▸ ASSIGNMENT
The stretch from the line with "Si 15.102 -7.56 4.616" through the line with "C 16.879 9.457 4.623" in the records below: write it out exactly, and nothing else.

MATERIALS PROVIDED: Begin

C 26.657 1.885 0.002
Si 12.441 2.519 -0.001
Si 17.77 2.519 0.001
Si 23.099 2.519 0.002
C 12.439 4.415 0.001
C 17.77 4.416 0.002
C 23.101 4.414 0.001
Si 10.663 5.039 0
Si 15.993 5.037 0.002
Si 21.323 5.038 0.001
Si 26.653 5.036 -0.001
C 10.663 6.929 0.002
C 15.992 6.93 0.004
C 21.322 6.929 0.002
Si 8.885 7.558 0.001
Si 14.215 7.557 0.004
Si 19.546 7.558 0.003
Si 24.877 7.557 0
C 8.886 9.453 0.003
C 14.216 9.458 0.008
C 19.543 9.459 0.005
Si 10.661 10.075 0.005
Si 15.991 10.075 0.008
Si 21.321 10.08 0.004
C 10.665 11.967 0.009
C 15.993 11.977 0.016
C 21.314 11.977 0.005
Si 12.437 12.596 0.01
Si 17.771 12.591 0
C 12.446 14.495 0.019
Si 16.043 15.153 0.04
Si 14.276 17.672 0.049
C 16.154 17.109 0.166
C 17.111 17.785 1.142
C 0.949 -0.869 1.433
Si 15.109 -17.653 1.526
C 15.108 -15.761 1.533
Si 13.329 -15.123 1.536
Si 18.658 -15.121 1.532
C 13.329 -13.236 1.536
C 18.657 -13.236 1.536
Si 11.551 -12.599 1.537
Si 16.881 -12.601 1.535
C 11.55 -10.705 1.538
C 16.88 -10.708 1.537
C 22.211 -10.703 1.54
Si 7.996 -10.076 1.539
Si 13.327 -10.081 1.537
Si 18.656 -10.08 1.538
C 7.991 -8.185 1.538
C 13.325 -8.192 1.538
C 18.657 -8.192 1.54
C 23.989 -8.189 1.545
Si 9.771 -7.558 1.537
Si 15.102 -7.56 1.538
Si 20.433 -7.56 1.542
Si 25.762 -7.56 1.547
C 9.764 -5.662 1.536
C 15.101 -5.665 1.539
C 20.434 -5.665 1.543
Si 7.989 -5.037 1.536
Si 13.324 -5.041 1.538
Si 18.656 -5.041 1.541
Si 23.986 -5.041 1.547
C 13.323 -3.152 1.537
C 18.658 -3.152 1.541
C 23.995 -3.152 1.546
C 7.98 -3.147 1.533
C 2.441 -3.044 1.478
Si 6.209 -2.511 1.531
Si 11.547 -2.519 1.536
Si 16.88 -2.521 1.539
Si 22.211 -2.52 1.544
C 6.217 -0.621 1.528
C 11.549 -0.625 1.535
C 16.881 -0.625 1.539
C 22.215 -0.626 1.542
C 27.553 -0.629 1.545
Si 2.697 -0.023 1.516
Si 8.002 0.003 1.532
Si 13.328 -0.001 1.537
Si 18.658 -0.001 1.54
Si 23.988 0 1.543
Si 29.319 -0.003 1.533
C 2.658 1.857 1.522
C 7.997 1.889 1.534
C 13.327 1.888 1.538
C 18.658 1.888 1.54
C 23.99 1.887 1.541
C 29.326 1.875 1.54
Si 4.447 2.511 1.529
Si 9.777 2.521 1.536
Si 15.105 2.519 1.54
Si 20.434 2.519 1.541
Si 25.763 2.519 1.539
C 4.439 4.403 1.533
C 9.774 4.415 1.538
C 15.104 4.415 1.541
C 20.435 4.415 1.54
C 25.766 4.411 1.538
Si 7.998 5.039 1.537
Si 13.328 5.037 1.54
Si 18.658 5.037 1.541
Si 23.987 5.038 1.539
C 7.997 6.926 1.539
C 13.328 6.929 1.542
C 18.657 6.93 1.542
C 23.988 6.927 1.539
Si 6.22 7.556 1.538
Si 11.551 7.558 1.542
Si 16.881 7.556 1.543
Si 22.211 7.559 1.54
C 11.552 9.457 1.544
C 16.879 9.458 1.546
C 22.209 9.457 1.54
Si 7.995 10.074 1.542
Si 13.328 10.075 1.546
Si 18.656 10.076 1.544
C 18.648 11.977 1.544
Si 20.42 12.613 1.539
C 20.39 14.533 1.535
Si 18.605 15.153 1.51
C 25.768 -5.663 1.55
C 29.372 -3.16 1.568
Si 27.549 -2.515 1.558
C 13.332 11.977 1.551
Si 15.107 12.592 1.553
C 15.116 14.535 1.564
Si 13.321 15.107 1.555
C 16.014 -18.34 3.037
C 5.269 -3.139 3.047
Si 3.489 -2.481 3.041
Si 16.014 20.067 3.037
Si 17.775 -17.652 3.062
C 17.769 -15.76 3.069
Si 15.996 -15.126 3.068
C 10.662 -13.231 3.076
C 15.993 -13.239 3.073
C 21.322 -13.232 3.075
Si 14.216 -12.602 3.075
Si 19.546 -12.6 3.075
C 8.883 -10.701 3.077
C 14.215 -10.708 3.076
C 19.545 -10.706 3.077
Si 10.662 -10.079 3.076
Si 15.992 -10.081 3.076
Si 21.322 -10.08 3.079
C 10.658 -8.19 3.076
C 15.991 -8.193 3.077
C 21.322 -8.191 3.081
Si 7.102 -7.553 3.074
Si 12.437 -7.559 3.076
Si 17.768 -7.56 3.079
Si 23.098 -7.56 3.083
C 7.087 -5.654 3.07
C 12.433 -5.664 3.076
C 17.768 -5.665 3.08
C 23.101 -5.664 3.085
Si 5.311 -5.028 3.07
Si 10.657 -5.039 3.075
Si 15.99 -5.041 3.078
Si 21.321 -5.041 3.083
Si 26.648 -5.045 3.09
C 10.653 -3.15 3.073
C 15.991 -3.152 3.078
C 21.326 -3.152 3.082
C 26.665 -3.154 3.089
Si 8.879 -2.517 3.07
Si 14.214 -2.52 3.076
Si 19.546 -2.52 3.08
Si 24.876 -2.52 3.085
C 30.231 -0.668 3.072
C 3.554 -0.613 3.067
C 8.883 -0.624 3.071
C 14.215 -0.625 3.076
C 19.548 -0.625 3.079
C 24.883 -0.627 3.082
Si 5.342 0.006 3.069
Si 10.664 0 3.074
Si 15.993 -0.001 3.078
Si 21.323 -0.001 3.08
Si 26.653 0.001 3.082
C 5.33 1.886 3.069
C 10.662 1.888 3.075
C 15.993 1.888 3.079
C 21.324 1.888 3.08
C 26.657 1.884 3.078
Si 7.112 2.522 3.072
Si 12.44 2.519 3.077
Si 17.77 2.519 3.079
Si 23.099 2.519 3.079
Si 28.43 2.514 3.074
C 7.107 4.413 3.075
C 12.439 4.415 3.079
C 17.77 4.415 3.079
C 23.1 4.414 3.078
C 28.432 4.404 3.074
Si 5.331 5.034 3.073
Si 10.663 5.038 3.078
Si 15.993 5.037 3.08
Si 21.322 5.038 3.079
Si 26.653 5.036 3.076
C 10.662 6.928 3.079
C 15.992 6.93 3.081
C 21.322 6.929 3.079
Si 8.885 7.557 3.079
Si 14.215 7.555 3.082
Si 19.546 7.558 3.08
Si 24.877 7.557 3.077
C 8.885 9.452 3.081
C 14.215 9.456 3.085
C 19.543 9.458 3.081
Si 10.66 10.073 3.084
Si 15.99 10.069 3.085
Si 21.321 10.08 3.076
C 10.662 11.965 3.087
C 15.988 11.973 3.091
C 21.313 11.978 3.073
Si 12.433 12.591 3.09
Si 17.761 12.592 3.08
C 12.441 14.49 3.094
C 17.748 14.534 3.076
Si 15.966 15.043 3.133
Si 14.169 17.617 3.135
Si 15.113 -17.666 4.594
C 15.111 -15.769 4.6
Si 13.331 -15.126 4.609
Si 18.658 -15.122 4.609
C 13.33 -13.238 4.613
C 18.657 -13.236 4.612
Si 11.551 -12.6 4.615
Si 16.88 -12.602 4.612
C 11.55 -10.706 4.615
C 16.88 -10.708 4.614
C 22.211 -10.704 4.617
Si 7.995 -10.077 4.615
Si 13.327 -10.081 4.614
Si 18.656 -10.081 4.615
C 7.99 -8.185 4.612
C 13.325 -8.192 4.615
C 18.657 -8.192 4.617
C 23.988 -8.19 4.622
Si 9.77 -7.558 4.613
Si 15.102 -7.56 4.616
Si 20.433 -7.56 4.62
Si 25.762 -7.561 4.626
C 9.762 -5.662 4.612
C 15.101 -5.665 4.616
C 20.435 -5.665 4.621
C 25.767 -5.664 4.629
Si 7.987 -5.038 4.609
Si 13.324 -5.041 4.615
Si 18.656 -5.041 4.619
Si 23.985 -5.041 4.625
C 2.621 -3.16 4.577
C 13.323 -3.152 4.614
C 18.659 -3.152 4.619
C 23.994 -3.152 4.624
C 7.972 -3.149 4.602
Si 6.196 -2.514 4.596
Si 11.547 -2.52 4.612
Si 16.88 -2.521 4.617
Si 22.211 -2.52 4.621
Si 27.527 -2.519 4.632
C 0.883 -0.671 4.588
C 6.215 -0.624 4.605
C 11.549 -0.625 4.612
C 16.881 -0.625 4.617
C 22.215 -0.626 4.619
C 27.551 -0.632 4.618
Si 2.672 -0.003 4.604
Si 7.999 0.001 4.609
Si 13.328 -0.001 4.615
Si 18.658 -0.001 4.618
Si 23.988 -0.001 4.62
Si 29.322 -0.01 4.627
C 2.661 1.875 4.606
C 7.995 1.887 4.611
C 13.327 1.888 4.616
C 18.659 1.888 4.618
C 23.991 1.887 4.618
C 29.328 1.869 4.606
Si 4.445 2.517 4.609
Si 9.775 2.52 4.614
Si 15.105 2.519 4.617
Si 20.434 2.519 4.618
Si 25.764 2.519 4.617
C 4.441 4.407 4.612
C 9.773 4.414 4.616
C 15.104 4.415 4.619
C 20.435 4.415 4.618
C 25.766 4.411 4.615
Si 7.997 5.038 4.614
Si 13.328 5.037 4.618
Si 18.658 5.037 4.618
Si 23.987 5.038 4.617
C 7.996 6.926 4.616
C 13.327 6.928 4.62
C 18.657 6.93 4.619
C 23.988 6.927 4.616
Si 6.219 7.555 4.615
Si 11.549 7.555 4.62
Si 16.881 7.556 4.621
Si 22.211 7.559 4.616
C 11.549 9.453 4.622
C 16.879 9.457 4.623
C 22.208 9.457 4.615
Si 7.995 10.074 4.62
Si 13.323 10.07 4.625
Si 18.655 10.076 4.619
C 13.323 11.966 4.63
C 18.651 11.977 4.617
Si 15.096 12.574 4.636
Si 20.433 12.597 4.616
C 20.422 14.495 4.611
Si 13.304 15.096 4.645
Si 18.656 15.107 4.622
C 29.317 -3.169 4.654
C 15.088 14.491 4.654
Si 16.856 17.611 4.675
C 15.998 -18.284 6.139
Si 17.772 -17.637 6.146
C 17.77 -15.749 6.148
Si 15.994 -15.125 6.144
C 15.991 -13.238 6.149
C 7.099 -5.661 6.15
Si 5.328 -5.041 6.15
C 5.31 -3.151 6.136
C 10.652 -3.151 6.148
Si 3.543 -2.513 6.142
Si 8.877 -2.519 6.144
C 3.548 -0.628 6.139
C 8.882 -0.625 6.147
Si 5.334 0.002 6.144
C 5.33 1.886 6.147
Si 7.111 2.52 6.15
C 28.435 4.405 6.149
Si 15.982 20.144 6.146
C 10.663 -13.231 6.154
C 21.322 -13.23 6.153
Si 14.215 -12.601 6.152
Si 19.546 -12.599 6.152
C 8.883 -10.701 6.154
C 14.214 -10.707 6.153
C 19.545 -10.705 6.154
Si 10.661 -10.079 6.153
Si 15.991 -10.081 6.153
Si 21.322 -10.079 6.156
C 10.658 -8.19 6.152
C 15.991 -8.193 6.155
C 21.323 -8.191 6.159
Si 7.106 -7.558 6.153
Si 12.437 -7.56 6.153
Si 17.767 -7.56 6.156
Si 23.098 -7.559 6.162
C 12.433 -5.664 6.153
C 17.768 -5.665 6.157
C 23.102 -5.664 6.164
Si 10.657 -5.04 6.151
Si 15.99 -5.041 6.156
Si 21.322 -5.041 6.161
Si 26.647 -5.043 6.172
C 15.991 -3.152 6.156
C 21.327 -3.152 6.161
C 26.658 -3.153 6.172
Si 14.213 -2.521 6.154
Si 19.546 -2.52 6.158
Si 24.874 -2.519 6.165
C 14.215 -0.625 6.154
C 19.548 -0.625 6.157
C 24.882 -0.626 6.159
C 30.207 -0.636 6.16
Si 10.663 -0.001 6.151
Si 15.993 -0.002 6.155
Si 21.323 -0.001 6.158
Si 26.653 0 6.161
C 10.661 1.888 6.152
C 15.993 1.888 6.156
C 21.325 1.888 6.157
C 26.658 1.884 6.154
Si 12.44 2.519 6.155
Si 17.77 2.519 6.157
Si 23.099 2.519 6.157
Si 28.432 2.514 6.151
C 7.107 4.413 6.152
C 12.439 4.415 6.156
C 17.77 4.415 6.157
C 23.101 4.414 6.156
Si 5.332 5.037 6.151
Si 10.663 5.037 6.155
Si 15.993 5.037 6.158
Si 21.323 5.038 6.156
Si 26.654 5.035 6.153
C 10.662 6.927 6.158
C 15.992 6.929 6.16
C 21.323 6.929 6.156
Si 8.884 7.556 6.156
Si 14.215 7.555 6.16
Si 19.546 7.558 6.157
Si 24.877 7.557 6.154
C 8.884 9.451 6.159
C 14.214 9.454 6.163
C 19.543 9.457 6.157
Si 10.659 10.073 6.162
Si 15.99 10.07 6.165
Si 21.322 10.075 6.155
C 10.66 11.964 6.165
C 15.989 11.968 6.17
C 21.318 11.968 6.153
Si 12.431 12.588 6.173
Si 17.767 12.591 6.162
C 12.435 14.486 6.181
C 17.763 14.491 6.157
Si 15.989 15.096 6.192
C 15.972 16.985 6.182
Si 14.2 17.63 6.193
Si 15.103 -17.637 7.682
C 15.106 -15.748 7.685
Si 13.328 -15.119 7.689
Si 18.66 -15.116 7.687
C 13.327 -13.233 7.691
C 18.657 -13.231 7.69
Si 11.55 -12.598 7.692
Si 16.879 -12.601 7.689
C 11.548 -10.704 7.692
C 16.879 -10.708 7.692
C 22.211 -10.703 7.695
Si 7.996 -10.078 7.693
Si 13.326 -10.08 7.692
Si 18.656 -10.081 7.693
C 7.992 -8.188 7.691
C 13.324 -8.192 7.692
C 18.657 -8.192 7.695
C 23.989 -8.189 7.701
Si 9.772 -7.559 7.692
Si 15.102 -7.56 7.693
Si 20.433 -7.56 7.697
Si 25.763 -7.559 7.706
C 9.768 -5.664 7.69
C 15.1 -5.665 7.694
C 20.435 -5.665 7.699
C 25.769 -5.662 7.711
Si 7.995 -5.04 7.688
Si 13.323 -5.041 7.692
Si 18.656 -5.041 7.697
Si 23.987 -5.04 7.705
C 2.66 -3.153 7.678
C 7.987 -3.151 7.683
C 13.321 -3.152 7.692
C 18.659 -3.152 7.697
C 23.997 -3.151 7.706
C 29.32 -3.153 7.725
Si 6.218 -2.517 7.678
Si 11.545 -2.52 7.689
Si 16.88 -2.521 7.695
Si 22.213 -2.52 7.701
Si 27.54 -2.519 7.713
C 0.89 -0.63 7.676
C 6.217 -0.625 7.681
C 11.548 -0.625 7.69
C 16.881 -0.625 7.695
C 22.215 -0.625 7.697
C 27.545 -0.627 7.7
Si 2.668 0.005 7.68
Si 8 0.001 7.686
Si 13.328 -0.002 7.692
Si 18.658 -0.001 7.696
Si 23.989 -0.001 7.699
Si 29.313 0.001 7.699
C 2.667 1.885 7.683
C 7.996 1.888 7.688
C 13.327 1.888 7.693
C 18.659 1.888 7.696
C 23.992 1.887 7.696
C 29.322 1.882 7.69
Si 4.447 2.522 7.686
Si 9.776 2.52 7.691
Si 15.105 2.519 7.695
Si 20.435 2.519 7.696
Si 25.766 2.519 7.695
C 4.443 4.412 7.689
C 9.774 4.414 7.694
C 15.104 4.415 7.696
C 20.435 4.415 7.696
C 25.768 4.411 7.693
Si 7.998 5.038 7.692
Si 13.328 5.037 7.696
Si 18.658 5.038 7.696
Si 23.989 5.037 7.694
C 7.996 6.926 7.694
C 13.327 6.928 7.698
C 18.657 6.93 7.696
C 23.989 6.926 7.694
Si 6.22 7.557 7.693
Si 11.55 7.556 7.697
Si 16.88 7.557 7.699
Si 22.211 7.557 7.695
C 11.55 9.453 7.7
C 16.879 9.457 7.703
C 22.209 9.454 7.694
Si 7.995 10.075 7.698
Si 13.324 10.073 7.703
Si 18.657 10.073 7.698
C 13.326 11.966 7.709
C 18.655 11.967 7.697
Si 15.099 12.59 7.713
Si 20.435 12.593 7.694
C 15.101 14.489 7.723
C 20.431 14.491 7.689
Si 13.323 15.11 7.719
Si 18.661 15.108 7.692
Si 16.889 17.639 7.708
Si 15.99 -20.145 9.21
C 15.996 -18.268 9.22
Si 17.773 -17.629 9.22
C 17.771 -15.742 9.226
Si 15.994 -15.12 9.226
C 10.662 -13.229 9.232
C 15.991 -13.235 9.229
C 21.323 -13.228 9.231
Si 14.214 -12.6 9.23
Si 19.546 -12.598 9.23
C 8.882 -10.701 9.233
C 14.214 -10.706 9.231
C 19.545 -10.705 9.232
Si 10.661 -10.079 9.232
Si 15.991 -10.081 9.231
Si 21.322 -10.079 9.234
C 10.658 -8.19 9.232
C 15.991 -8.193 9.232
C 21.323 -8.19 9.236
Si 7.108 -7.559 9.231
Si 12.437 -7.56 9.232
Si 17.767 -7.56 9.234
Si 23.098 -7.559 9.239
C 7.105 -5.663 9.228
C 12.433 -5.665 9.232
C 17.767 -5.665 9.235
C 23.102 -5.664 9.242
Si 5.335 -5.041 9.225
Si 10.658 -5.041 9.23
Si 15.99 -5.041 9.233
Si 21.322 -5.041 9.239
C 5.33 -3.151 9.219
C 10.654 -3.152 9.229
C 15.99 -3.152 9.233
C 21.327 -3.152 9.239
Si 3.568 -2.515 9.205
Si 8.88 -2.519 9.225
Si 14.213 -2.521 9.231
Si 19.546 -2.52 9.236
Si 24.883 -2.519 9.247
C 3.557 -0.624 9.215
C 8.883 -0.625 9.225
C 14.215 -0.625 9.231
C 19.548 -0.625 9.235
C 24.881 -0.626 9.239
C 30.212 -0.624 9.235
Si 5.339 0.005 9.219
Si 10.664 -0.001 9.228
Si 15.993 -0.002 9.233
Si 21.324 -0.001 9.236
Si 26.652 0 9.238
C 5.333 1.888 9.224
C 10.662 1.888 9.23
C 15.993 1.888 9.234
C 21.325 1.888 9.235
C 26.657 1.886 9.234
Si 7.113 2.522 9.227
Si 12.44 2.519 9.232
Si 17.77 2.519 9.235
Si 23.1 2.519 9.235
Si 28.43 2.52 9.23
C 7.109 4.414 9.23
C 12.439 4.415 9.234
C 17.77 4.416 9.235
C 23.101 4.414 9.233
C 28.433 4.41 9.229
Si 5.334 5.04 9.228
Si 10.663 5.038 9.233
Si 15.993 5.037 9.235
Si 21.323 5.038 9.234
Si 26.654 5.037 9.232
C 10.662 6.928 9.236
C 15.992 6.929 9.237
C 21.323 6.928 9.235
Si 8.885 7.558 9.234
Si 14.215 7.557 9.238
Si 19.546 7.557 9.235
Si 24.876 7.557 9.233
C 8.886 9.453 9.236
C 14.215 9.456 9.241
C 19.545 9.455 9.236
Si 10.661 10.075 9.239
Si 15.99 10.077 9.244
Si 21.323 10.075 9.234
C 10.664 11.967 9.244
C 21.32 11.966 9.232
Si 12.438 12.597 9.249
Si 17.769 12.593 9.236
C 17.77 14.492 9.232
Si 26.656 -5.04 9.252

MATERIALS PROVIDED: End

▸ RESULT OF THE EXERCISE
Si 15.102 -7.56 4.616
Si 20.433 -7.56 4.62
Si 25.762 -7.561 4.626
C 9.762 -5.662 4.612
C 15.101 -5.665 4.616
C 20.435 -5.665 4.621
C 25.767 -5.664 4.629
Si 7.987 -5.038 4.609
Si 13.324 -5.041 4.615
Si 18.656 -5.041 4.619
Si 23.985 -5.041 4.625
C 2.621 -3.16 4.577
C 13.323 -3.152 4.614
C 18.659 -3.152 4.619
C 23.994 -3.152 4.624
C 7.972 -3.149 4.602
Si 6.196 -2.514 4.596
Si 11.547 -2.52 4.612
Si 16.88 -2.521 4.617
Si 22.211 -2.52 4.621
Si 27.527 -2.519 4.632
C 0.883 -0.671 4.588
C 6.215 -0.624 4.605
C 11.549 -0.625 4.612
C 16.881 -0.625 4.617
C 22.215 -0.626 4.619
C 27.551 -0.632 4.618
Si 2.672 -0.003 4.604
Si 7.999 0.001 4.609
Si 13.328 -0.001 4.615
Si 18.658 -0.001 4.618
Si 23.988 -0.001 4.62
Si 29.322 -0.01 4.627
C 2.661 1.875 4.606
C 7.995 1.887 4.611
C 13.327 1.888 4.616
C 18.659 1.888 4.618
C 23.991 1.887 4.618
C 29.328 1.869 4.606
Si 4.445 2.517 4.609
Si 9.775 2.52 4.614
Si 15.105 2.519 4.617
Si 20.434 2.519 4.618
Si 25.764 2.519 4.617
C 4.441 4.407 4.612
C 9.773 4.414 4.616
C 15.104 4.415 4.619
C 20.435 4.415 4.618
C 25.766 4.411 4.615
Si 7.997 5.038 4.614
Si 13.328 5.037 4.618
Si 18.658 5.037 4.618
Si 23.987 5.038 4.617
C 7.996 6.926 4.616
C 13.327 6.928 4.62
C 18.657 6.93 4.619
C 23.988 6.927 4.616
Si 6.219 7.555 4.615
Si 11.549 7.555 4.62
Si 16.881 7.556 4.621
Si 22.211 7.559 4.616
C 11.549 9.453 4.622
C 16.879 9.457 4.623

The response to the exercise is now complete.